◆ **WORK ITEM**: Each line starting at the one that contains "value 6.2 |" and ending at the one that contains "Crystal, Symmetry, System, Functional, Result" must be returned exactly, and the rest of the listing is left out.

◆ **PROVIDED MATERIAL**:

# A fitted model's guesses for real and hypothetical materials (not calculations)

formula; symmetry; system; method; depth of the defect's deepest level from the nearer band edge [eV]
La3InS6; P21212, no. 18; P substitutional on S; ML-r2SCAN, against HSE06's band edges; 0.7
magnesium methanide (Mg2C); Fm-3m, no. 225; Na in an interstitial position; ML-r2SCAN, against HSE06's band edges; 0.13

Approximate values from a learned model for known or invented materials.

| formula | symmetry | case | theory | remark | result |
|---|---|---|---|---|---|
| Ca3Si2As4 | C2/c | (001) surface | ML-DFT (r2SCAN) | - | valence band maximum below the vacuum level 4.6 eV |
| amorphous H34B35N27Co4 at 1.964 g/cm³ | - | - | ML-DFT (r2SCAN) | a learned potential made the glass | static k value 6.2 |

BaZrC3O9 (#188) | ML-r²SCAN | largest shear component of the piezoelectric strain tensor: 3.9 pC/N
Nb3V3Pt2 (Pmm2) | ML-r²SCAN | reflectance at 450 nm: 62.6 %
Y12Cr5C15 (#189) | ML-r²SCAN | atomic volume: 15.1 Å^3/atom
FeB12P5 (#4) | ML-DD-r²SCANH with spin-orbit coupling | DD-r²SCANH direct–fundamental gap difference Eg,dir − Eg: 0.087 eV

Crystal, Symmetry, System, Functional, Result
Mg₈La₂Zn, Immm, -, ML-r²SCAN, stiffness matrix element C13 25 GPa
Ag₂Cr₂O₇, Imma, -, ML-r²SCAN, bulk modulus under hydrostatic loading 50 GPa
Ir(111) on Ti-ended Ti3AlC2(0001) (312 MAX structure), -, -, ML-r2SCAN+rVV10, equilibrium interfacial distance d_0 2.24 angstrom
Na2As5, P212121, -, ML-r2SCAN+rVV10, E(VB) − E(VB−1) 0.000 eV
Sr₄Y₂CoSb₂Pd, I4̄m2, -, ML-r²SCAN, Im(ε) at 633 nm 10.7
Zn₃InPTe₃, R3m, 300 K, ML-r²SCAN, upper cut-off frequency enclosing 50% of the integrated spectral thermal conductivity κ(ω) 37.2 cm⁻¹
Y₂Te₅O₁₃, P1̄, -, ML-r2SCAN+rVV10, E(VB) − E(VB−1) 0.105 eV
TbBi2O4Cl, P4/mmm, -, ML-r²SCAN, polaronic binding energy of a conduction electron 70 meV
La₃NbO₄Se₂F₂, Pnma, -, ML-r²SCAN, minimum lattice contribution to the thermal conductivity 0.89 W/(m·K)
Sc6SnP2, Immm, -, ML-r²SCAN, average volume per atom 21.2 Å³/atom
Cu₆ZrWSe₈, F4̄3m, -, ML-r²SCAN, DOS effective mass m*_DOS (holes) 2.42 m_0
Fe13Pd3, Pm-3m, -, ML-r²SCAN, unscreened Drude ħω_p 5.79 eV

Formula; Space group; Functional; Vibrational Helmholtz energy A_vib at 298 K [meV/atom]
stannite-type Cu2HgSnS4; -; ML-r²SCAN; -27
MgRhF6; R-3; ML-r²SCAN; 27
Mn3TiSe6; P3m1; ML-r²SCAN; -36
Ni2Zn3Cr; Fd-3m; ML-r²SCAN; -16
LiAg3Te2; Ibam; ML-r²SCAN; -73
Sr2PaO4; I4/mmm; ML-r²SCAN; 0
Au2AlSe3; Cc; ML-r2SCAN+rVV10; -48
Sr3FeON2; R3m; ML-r²SCAN; 4
Hf3Ni4Sb4; I-42m; ML-r²SCAN; -21
CHfO3; P21/m; ML-r2SCAN+rVV10; 73
Ag2BiBSe4; I-4; ML-r²SCAN; -46
Ta2GeC; P63/mmc; ML-r²SCAN; 11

Estimates, from a fitted model

For each compound: ML-estimated enthalpy of formation [eV/atom]; ML-estimated bulk modulus K [GPa]
K3TaO4 | -2.5 40.9
GdI4K | -1.6 13.2
AsCu | -0.02 82
Cl6Rb2Ru | -1.5 14.6
Cs2Mo2S7 | -0.9 13.6
Nb5Bi3Sb2O20 | -2.2 92
EuH | -0.53 28.3
CaO6 | -0.8 24.5
Li16.36Ag0.06Si4 | -0.24 28.3
Al2MgSe4 | -1.2 44.3
Cr4Ge6HgTe13 | -0.25 41.2
Br3Co (R-3c, no. 167) | -0.59 19.1
GeMoP | -0.40 174
PrSi4 | -0.35 89
P4Cl5 | -0.56 9.4
OP2Si2 | -1.0 45.9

# Output of a DFT surrogate

compound & symmetry & method & estimated band gap Eg [eV] \\
\hline
Ca5Hf3Ga8Ag3 & Cmmm & ML-DFT (r2SCAN) & 0.00 \\
CsPbVO4 & P21/m & ML-DFT (r2SCAN) & 3.75 \\
ZnGaSe2 & Cmc21 & ML-r²SCAN+rVV10 & 1.44 \\
Sc8Ir3Pd12Au9 & P-31m & ML-DFT (r2SCAN) & 0.00 \\
Sc2SbHfS6 & R3 & ML-DFT (r2SCAN) & 0.10 \\
Nb4AlFe4Ni20Ir & R3 & ML-DFT (r2SCAN) & 0.00 \\
ScAgWC2O9 & C2/c & ML-DFT (r2SCAN) & 2.89 \\
disodium selenide & Pnma & ML-DFT (r2SCAN) & 2.44 \\
Ba2SrFeN3 & C2/c & ML-DFT (r2SCAN) & 0.08 \\
CsY2SbH4O9 & P-1 & ML-DFT (r2SCAN) & 4.01 \\
Sc2Te2Se & C2/c & ML-r²SCAN+rVV10 & 0.47 \\
Nb4Hg3Te2KrF24 & Pmc21 & ML-r²SCAN+rVV10 & 3.07 \\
ML estimates

According to ML-r2SCAN, YMg<sub>14</sub>Ga [P-6m2, No. 187] has a plasma frequency of 4.23 eV.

InGa2P3 in Cmc2_1, No. 36, missing P atom (v_P) | ML-r2SCAN with HSE06 band edges (remark: further charges may be stable) | (1+/0) donor level above the valence band 1.1 eV
Y (10-10)/monolayer HfS2 contact | ML-r2SCAN+rVV10 with HSE06 band edges (remark: this method failed a lab check) | n-type barrier height 0.4 eV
ML-r2SCAN predicts that Ga3Zn5Ca2 (P-4m2) has an interband contribution to ε2 at 2 eV of 18.7.
ML-r2SCAN predicts that Ni3YB2 (P6/mmm) has an interband contribution to ε2 at 2 eV of 12.7.
ML-r2SCAN predicts that SnCo4Sc5 (P4/mmm) has an interband contribution to ε2 at 2 eV of 17.4.
ML-r2SCAN predicts that FeTe6Pd6Ru2 (Ibam) has an interband contribution to ε2 at 2 eV of 21.0.
ML-r2SCAN+rVV10 predicts that BiAg3Te4 (I-42m) has an interband contribution to ε2 at 2 eV of 5.62.
ML-r2SCAN predicts that Ni3Pd2Ga4 (C2/m) has an interband contribution to ε2 at 2 eV of 12.6.
ML-r2SCAN predicts that Ni3LaB2 (P6/mmm) has an interband contribution to ε2 at 2 eV of 15.0.
ML-r2SCAN gives Sn2Co3Se2 (R-3m) an interband contribution to ε2 at 2 eV of 17.0.
ML-r2SCAN gives Ir6AuMo (P-6m2) an interband contribution to ε2 at 2 eV of 41.7.
ML-r2SCAN predicts that AuPd4Zn3Al3Mg (C2/m) has an interband contribution to ε2 at 2 eV of 12.0.
ML-r2SCAN gives Zn2Ni4Mo3 (P-3m1) an interband contribution to ε2 at 2 eV of 30.4.
ML-r2SCAN gives CuInHfCa5 (P4/nmm) an interband contribution to ε2 at 2 eV of 10.3.
ML-r2SCAN predicts that Zr2Si2Al (P4/mbm) has an interband contribution to ε2 at 2 eV of 22.7.
ML-r2SCAN predicts that Pt2InS3 (Cc) has an interband contribution to ε2 at 2 eV of 9.0.
ML-r2SCAN predicts that AlIrRh (P21/m) has an interband contribution to ε2 at 2 eV of 24.4.
ML-r2SCAN gives Ga3Ir9Mo2 (P-3m1) an interband contribution to ε2 at 2 eV of 37.7.
ML-r2SCAN predicts that Co4ScCaP4 (P4/mmm) has an interband contribution to ε2 at 2 eV of 14.0.
ML-r2SCAN predicts that ZnIr2Ca2Ge3 (Cm) has an interband contribution to ε2 at 2 eV of 12.9.
ML-r2SCAN predicts that AlGd3CSe3 (I4mm) has an interband contribution to ε2 at 2 eV of 5.66.
ML-r2SCAN gives MnAcSb (P-62m) an interband contribution to ε2 at 2 eV of 13.1.
ML-r2SCAN gives Ga3Ag4Ba2Ge (P-4m2) an interband contribution to ε2 at 2 eV of 13.8.
ML-r2SCAN predicts that Y2V12Ni2Ge10C9 (P63/mmc) has an interband contribution to ε2 at 2 eV of 18.5.
ML-r2SCAN predicts that PtCuGa6 (Cmmm) has an interband contribution to ε2 at 2 eV of 24.9.
ML-r2SCAN predicts that Ba2Mg6ZnAl (R-3m) has an interband contribution to ε2 at 2 eV of 21.7.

Output of a DFT surrogate.

When NiI in C2/m is calculated with ML-r2SCAN+rVV10, the VB1–VB2 splitting is 0.183 eV.

When Cu1 S1 Sr1 Te2 Y1 in Cmcm is calculated with ML-r2SCAN+rVV10, the VB1–VB2 splitting is 0.012 eV.

When FrLa$_{3}$CCl$_{6}$ in C2/m is calculated with ML-r2SCAN+rVV10, the VB1–VB2 splitting is 0.786 eV.

We ran ML-r2SCAN+rVV10 on ScBiSe$_{3}$ in P2$_{1}$/m and found that its VB1–VB2 splitting is 0.290 eV.

We ran ML-r2SCAN+rVV10 on Hf$_{3}$Sc$_{4}$Sn$_{4}$Po$_{3}$O$_{13}$ in R3m and found that its VB1–VB2 splitting is 0.078 eV.

When AsP$_{2}$O$_{6}$F in C2/c is calculated with ML-r2SCAN, the VB1–VB2 splitting is 0.014 eV.

When ScMnPS in R$\bar{3}$m is calculated with ML-r2SCAN+rVV10, the VB1–VB2 splitting is 0.002 eV.

When Ba3Mn6Si4SnTe16 in Pmn21 is calculated with ML-r2SCAN+rVV10, the VB1–VB2 splitting is 0.000 eV.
Output of a DFT surrogate for real and hypothetical materials (not calculations):

Q: What does ML-DFT (r2SCAN) give for neutral v_{Nb} in Nb19Ge5 (Pmmm, no. 47) (Nb-rich regime)?
A: The formation enthalpy is 1.31 eV.

Task: estimate the ML-DFT (r2SCAN) result for neutral v_{N} in Zn2Li5N3 (R3m, no. 160) (N-rich regime).
Answer: formation enthalpy 1.83 eV

Q: What does ML-hybrid DFT (HSE06) give for neutral v_{O} in Ta2Se2O11 (C2/c, no. 15) (O-rich regime)?
A: The formation enthalpy is 1.22 eV.

Q: What does ML-r2SCAN+U give for neutral Va_{O} in lithium orthovanadate (I-42m, no. 121) (O-rich regime)?
A: The formation enthalpy is 5.75 eV.

Task: estimate the ML-DFT (r2SCAN) result for a neutral Pd vacancy in MgPdIn4 (Cmcm) (Pd-rich).
Answer: formation enthalpy 1.60 eV

Q: What does ML-DFT (r2SCAN) give for neutral v_{O} in Pd3Ba4O10 (Cmce, no. 64) (O-rich regime)?
A: The formation enthalpy is 1.54 eV.

Task: estimate the ML-r2SCAN+rVV10 result for neutral v_{Si} in silicon ditelluride (I-4, no. 82) (Si-rich regime).
Answer: formation enthalpy 1.46 eV

Q: What does ML-DFT (r2SCAN) give for neutral v_{C} in Sr2CO4 (Pnma, no. 62) (C-rich regime)?
A: The formation enthalpy is 7.71 eV.

Task: estimate the ML-DFT (r2SCAN) result for neutral v_{P} in P5N5Br10 (P-1, no. 2) (P-rich regime).
Answer: formation enthalpy 4.26 eV

Q: What does ML-DFT (r2SCAN) give for neutral v_{Se} in olivine-type Mg2SiSe4 (Se-rich regime)?
A: The formation enthalpy is 2.64 eV.

Q: What does ML-DFT (r2SCAN) give for neutral v_{W} in WFeO2 (P63/mmc, no. 194) (W-rich regime)?
A: The formation enthalpy is 0.10 eV.

Task: estimate the ML-DFT (r2SCAN) result for neutral v_{Zn} in Pd12Hg3Ag10Zn3Zr4 (P4mm, no. 99) (Zn-rich regime).
Answer: formation enthalpy 1.39 eV

Q: What does ML-DFT (r2SCAN) give for neutral v_{Zn} in Zn3Cu9Y2 (C222, no. 21) (Zn-rich regime)?
A: The formation enthalpy is 1.51 eV.

Q: What does ML-DFT (r2SCAN) give for a neutral O vacancy in Na8Te2SeSO8 (Fmm2) (O-rich)?
A: The formation enthalpy is 2.94 eV.

Q: What does ML-DFT (r2SCAN) give for a neutral Tb vacancy in TbCu2Si2 (I4/mmm) (Tb-rich)?
A: The formation enthalpy is 4.76 eV.

Q: What does ML-DFT (r2SCAN) give for neutral v_{Se} in Nb3W2Se12 (Pbcn, no. 60) (Se-rich regime)?
A: The formation enthalpy is 1.74 eV.

Task: estimate the ML-r2SCAN+rVV10 result for neutral v_{Te} in HgNa2Te2 (Ibam, no. 72) (Te-rich regime).
Answer: formation enthalpy 1.39 eV

Task: estimate the ML-DFT (r2SCAN) result for neutral v_{La} in Sn2AlLa2 (C2/m, no. 12) (La-rich regime).
Answer: formation enthalpy 3.10 eV

Q: What does ML-DFT (r2SCAN) give for neutral v_{Au} in AlAuSi2 (P21/m, no. 11) (Au-rich regime)?
A: The formation enthalpy is 1.51 eV.

Task: estimate the ML-DFT (r2SCAN) result for neutral v_{O} in Cu2LuGdO2Te2 (P4mm, no. 99) (O-rich regime).
Answer: formation enthalpy 6.45 eV

Q: What does ML-DFT (r2SCAN) give for a neutral N vacancy in La36N19 (Cm) (N-rich)?
A: The formation enthalpy is 3.29 eV.

Q: What does ML-DFT (r2SCAN) give for neutral Va_{V} in BaGeV2S8 (P-1, no. 2) (V-rich regime)?
A: The formation enthalpy is 4.71 eV.

Task: estimate the ML-r2SCAN+rVV10 result for neutral v_{Te} in Sn4Te4 (P21/c, no. 14) (Te-rich regime).
Answer: formation enthalpy 1.93 eV

Q: What does ML-DFT (r2SCAN) give for neutral v_{Si} in ZnCaSi2O6 (C2/c, no. 15) (Si-rich regime)?
A: The formation enthalpy is 11.90 eV.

Values estimated by a neural network (not calculations).

When PoP$_{2}$F$_{7}$ (No. 4) is calculated with ML-HSE06 hybrid DFT, the estimated band gap is 3.2 eV.

When In4Sn3O12 (P-1) is calculated with ML-HSE06 hybrid DFT, the estimated band gap is 2.7 eV.

When Li$_{10}$Ca$_{2}$SiAg$_{2}$GeRu$_{2}$ (No. 99) is calculated with ML-HSE06 hybrid DFT, the estimated band gap is 0.0 eV.

We ran ML-HSE06 hybrid DFT on BaYPdTe$_{3}$ (No. 63) and found that its estimated band gap is 0.0 eV.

◆ **SOLUTION FOR THIS TASK**:
| amorphous H34B35N27Co4 at 1.964 g/cm³ | - | - | ML-DFT (r2SCAN) | a learned potential made the glass | static k value 6.2 |

BaZrC3O9 (#188) | ML-r²SCAN | largest shear component of the piezoelectric strain tensor: 3.9 pC/N
Nb3V3Pt2 (Pmm2) | ML-r²SCAN | reflectance at 450 nm: 62.6 %
Y12Cr5C15 (#189) | ML-r²SCAN | atomic volume: 15.1 Å^3/atom
FeB12P5 (#4) | ML-DD-r²SCANH with spin-orbit coupling | DD-r²SCANH direct–fundamental gap difference Eg,dir − Eg: 0.087 eV

Crystal, Symmetry, System, Functional, Result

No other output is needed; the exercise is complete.